About this task: Copy the lines below exactly, starting at the line that contains "Sc<sub>0.13</sub>Al<sub>0.87</sub>N 11.8 5.45" and stopping after the last line, and include no other lines.

Listed entries Block Start

Estimates, from a fitted model

# ML-estimated static relative permittivity; ML-estimated bandgap [eV]; ML-estimated Debye temperature θ_D [K]; ML-estimated polycrystalline Young's modulus [GPa]
SrTe<sub>4</sub>O<sub>9</sub> 16.9 3.66 245 56
RbCrGaSbSe6 14.4 1.30 177 35.1
Fe<sub>2</sub>MoO<sub>6</sub> 29.0 1.72 517 180
Ag<sub>8</sub>Se<sub>6</sub>Si 14.4 1.09 151 33.9
europium(III) iodide (EuI<sub>3</sub>) 8.0 1.71 116 22.1
Rb<sub>2</sub>B<sub>4</sub>MnV<sub>2</sub>O<sub>14</sub> 7.3 2.07 392 71
ScTiTaO6 39.5 3.68 576 245
Sr<sub>3</sub>Eu<sub>3</sub>Mn<sub>8</sub>V<sub>2</sub>O<sub>19</sub> 20.8 1.58 403 153
KBr<sub>0.8</sub>I<sub>0.2</sub> [Fm-3m] 4.87 6.52 157 17.9
Ti<sub>0.25</sub>Ce<sub>0.25</sub>Hf<sub>0.25</sub>Ge<sub>0.0625</sub>Co<sub>0.1875</sub>O<sub>2</sub> 26.2 2.32 436 180
TbTiNbO<sub>6</sub> 28.3 3.50 481 180
GdNbS<sub>4</sub> 18.5 1.58 288 76
La<sub>3</sub>ScWO<sub>9</sub> 25.0 3.62 407 169
K<sub>4</sub>O<sub>14</sub>Se<sub>3</sub>W 7.4 3.93 248 33.4
Ba<sub>3</sub>CaTa<sub>2</sub>S<sub>9</sub> [P-3m1] 36.6 1.70 253 73
Sr<sub>3</sub>LaTa<sub>3</sub>Se<sub>12</sub> 27.0 1.13 193 52
YbLi<sub>6</sub>Y<sub>3</sub>O<sub>9</sub> 15.8 4.17 528 157
CaSiHfO<sub>5</sub> 16.7 6.48 490 166
Rb<sub>2</sub>OBr<sub>4</sub> 6.5 2.09 117 13.0
NdPrO3 [Pnma] 25.9 4.71 383 156
O<sub>0.5</sub>S<sub>0.5</sub> 4.35 3.51 205 16.5
Ca<sub>2</sub>GdTaO<sub>6</sub> 27.4 4.75 456 193
RbNaSe<sub>2</sub>O<sub>7</sub> 6.4 4.59 259 36.1
K<sub>0.66</sub>Na<sub>0.34</sub>NbO<sub>3</sub> 111 3.39 508 183
Na2OsO3 [P21/m] 15.4 0.14 379 107
Sc<sub>0.13</sub>Al<sub>0.87</sub>N 11.8 5.45 846 266
Li<sub>3</sub>K(MoO<sub>4</sub>)<sub>2</sub> [P-3m1] 6.1 4.45 335 45.8
Se<sub>5</sub>SiY<sub>2</sub> 14.2 1.88 251 71
Rb<sub>6</sub>HgS<sub>4</sub> [P6<sub>3</sub>mc] 8.0 2.47 157 24.1
Li2HF3 7.7 11.49 516 63
Hg0.5Ca0.5BaSi2O6 9.7 4.38 389 103
K3YIn2O6 12.0 4.07 410 126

Listed entries Block End

Result of the exercise:
Sc<sub>0.13</sub>Al<sub>0.87</sub>N 11.8 5.45 846 266
Li<sub>3</sub>K(MoO<sub>4</sub>)<sub>2</sub> [P-3m1] 6.1 4.45 335 45.8
Se<sub>5</sub>SiY<sub>2</sub> 14.2 1.88 251 71
Rb<sub>6</sub>HgS<sub>4</sub> [P6<sub>3</sub>mc] 8.0 2.47 157 24.1
Li2HF3 7.7 11.49 516 63
Hg0.5Ca0.5BaSi2O6 9.7 4.38 389 103
K3YIn2O6 12.0 4.07 410 126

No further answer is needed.